What the exercise asks — Every record is to be restated exactly, with nothing left out.

Stored data entries:
■ ■ ■ ■ ■
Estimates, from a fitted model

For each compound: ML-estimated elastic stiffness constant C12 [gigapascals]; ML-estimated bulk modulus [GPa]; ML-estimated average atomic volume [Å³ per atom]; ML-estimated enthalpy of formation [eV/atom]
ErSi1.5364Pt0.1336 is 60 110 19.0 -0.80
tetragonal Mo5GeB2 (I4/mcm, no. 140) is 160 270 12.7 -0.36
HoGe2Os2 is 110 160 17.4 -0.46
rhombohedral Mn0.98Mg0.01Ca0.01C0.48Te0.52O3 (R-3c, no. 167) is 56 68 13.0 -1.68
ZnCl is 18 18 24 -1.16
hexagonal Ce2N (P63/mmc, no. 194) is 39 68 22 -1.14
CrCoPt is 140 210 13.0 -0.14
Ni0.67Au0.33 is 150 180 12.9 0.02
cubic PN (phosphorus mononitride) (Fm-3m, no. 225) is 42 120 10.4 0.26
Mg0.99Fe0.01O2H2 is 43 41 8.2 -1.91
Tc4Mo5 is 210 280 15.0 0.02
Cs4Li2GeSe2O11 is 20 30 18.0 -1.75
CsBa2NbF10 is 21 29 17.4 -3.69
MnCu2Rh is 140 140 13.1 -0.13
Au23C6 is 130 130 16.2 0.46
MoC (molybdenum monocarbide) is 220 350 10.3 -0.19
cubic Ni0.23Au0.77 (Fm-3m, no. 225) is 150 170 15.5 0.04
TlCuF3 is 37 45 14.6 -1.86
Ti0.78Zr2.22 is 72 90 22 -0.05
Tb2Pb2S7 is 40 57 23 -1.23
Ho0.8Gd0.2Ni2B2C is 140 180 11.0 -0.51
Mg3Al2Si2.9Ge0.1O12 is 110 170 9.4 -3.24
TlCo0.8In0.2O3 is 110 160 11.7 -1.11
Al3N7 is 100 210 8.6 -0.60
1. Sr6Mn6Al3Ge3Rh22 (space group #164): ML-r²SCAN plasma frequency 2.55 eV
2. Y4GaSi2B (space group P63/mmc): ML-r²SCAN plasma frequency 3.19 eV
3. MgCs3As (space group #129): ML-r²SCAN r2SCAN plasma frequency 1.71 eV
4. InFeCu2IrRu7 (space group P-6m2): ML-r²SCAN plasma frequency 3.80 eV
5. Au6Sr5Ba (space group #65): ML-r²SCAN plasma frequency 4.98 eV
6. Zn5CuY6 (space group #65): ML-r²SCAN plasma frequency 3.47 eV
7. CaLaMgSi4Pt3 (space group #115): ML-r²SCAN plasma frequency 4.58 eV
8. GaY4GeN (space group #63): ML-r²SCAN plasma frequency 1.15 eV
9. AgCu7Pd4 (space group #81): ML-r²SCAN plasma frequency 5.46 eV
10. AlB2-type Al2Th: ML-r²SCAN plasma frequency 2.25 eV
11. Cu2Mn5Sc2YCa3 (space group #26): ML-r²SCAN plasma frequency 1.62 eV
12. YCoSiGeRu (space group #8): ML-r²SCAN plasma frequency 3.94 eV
■ ■ ■ ■ ■
Answer space —
Estimates, from a fitted model

For each compound: ML-estimated elastic stiffness constant C12 [gigapascals]; ML-estimated bulk modulus [GPa]; ML-estimated average atomic volume [Å³ per atom]; ML-estimated enthalpy of formation [eV/atom]
ErSi1.5364Pt0.1336 is 60 110 19.0 -0.80
tetragonal Mo5GeB2 (I4/mcm, no. 140) is 160 270 12.7 -0.36
HoGe2Os2 is 110 160 17.4 -0.46
rhombohedral Mn0.98Mg0.01Ca0.01C0.48Te0.52O3 (R-3c, no. 167) is 56 68 13.0 -1.68
ZnCl is 18 18 24 -1.16
hexagonal Ce2N (P63/mmc, no. 194) is 39 68 22 -1.14
CrCoPt is 140 210 13.0 -0.14
Ni0.67Au0.33 is 150 180 12.9 0.02
cubic PN (phosphorus mononitride) (Fm-3m, no. 225) is 42 120 10.4 0.26
Mg0.99Fe0.01O2H2 is 43 41 8.2 -1.91
Tc4Mo5 is 210 280 15.0 0.02
Cs4Li2GeSe2O11 is 20 30 18.0 -1.75
CsBa2NbF10 is 21 29 17.4 -3.69
MnCu2Rh is 140 140 13.1 -0.13
Au23C6 is 130 130 16.2 0.46
MoC (molybdenum monocarbide) is 220 350 10.3 -0.19
cubic Ni0.23Au0.77 (Fm-3m, no. 225) is 150 170 15.5 0.04
TlCuF3 is 37 45 14.6 -1.86
Ti0.78Zr2.22 is 72 90 22 -0.05
Tb2Pb2S7 is 40 57 23 -1.23
Ho0.8Gd0.2Ni2B2C is 140 180 11.0 -0.51
Mg3Al2Si2.9Ge0.1O12 is 110 170 9.4 -3.24
TlCo0.8In0.2O3 is 110 160 11.7 -1.11
Al3N7 is 100 210 8.6 -0.60
1. Sr6Mn6Al3Ge3Rh22 (space group #164): ML-r²SCAN plasma frequency 2.55 eV
2. Y4GaSi2B (space group P63/mmc): ML-r²SCAN plasma frequency 3.19 eV
3. MgCs3As (space group #129): ML-r²SCAN r2SCAN plasma frequency 1.71 eV
4. InFeCu2IrRu7 (space group P-6m2): ML-r²SCAN plasma frequency 3.80 eV
5. Au6Sr5Ba (space group #65): ML-r²SCAN plasma frequency 4.98 eV
6. Zn5CuY6 (space group #65): ML-r²SCAN plasma frequency 3.47 eV
7. CaLaMgSi4Pt3 (space group #115): ML-r²SCAN plasma frequency 4.58 eV
8. GaY4GeN (space group #63): ML-r²SCAN plasma frequency 1.15 eV
9. AgCu7Pd4 (space group #81): ML-r²SCAN plasma frequency 5.46 eV
10. AlB2-type Al2Th: ML-r²SCAN plasma frequency 2.25 eV
11. Cu2Mn5Sc2YCa3 (space group #26): ML-r²SCAN plasma frequency 1.62 eV
12. YCoSiGeRu (space group #8): ML-r²SCAN plasma frequency 3.94 eV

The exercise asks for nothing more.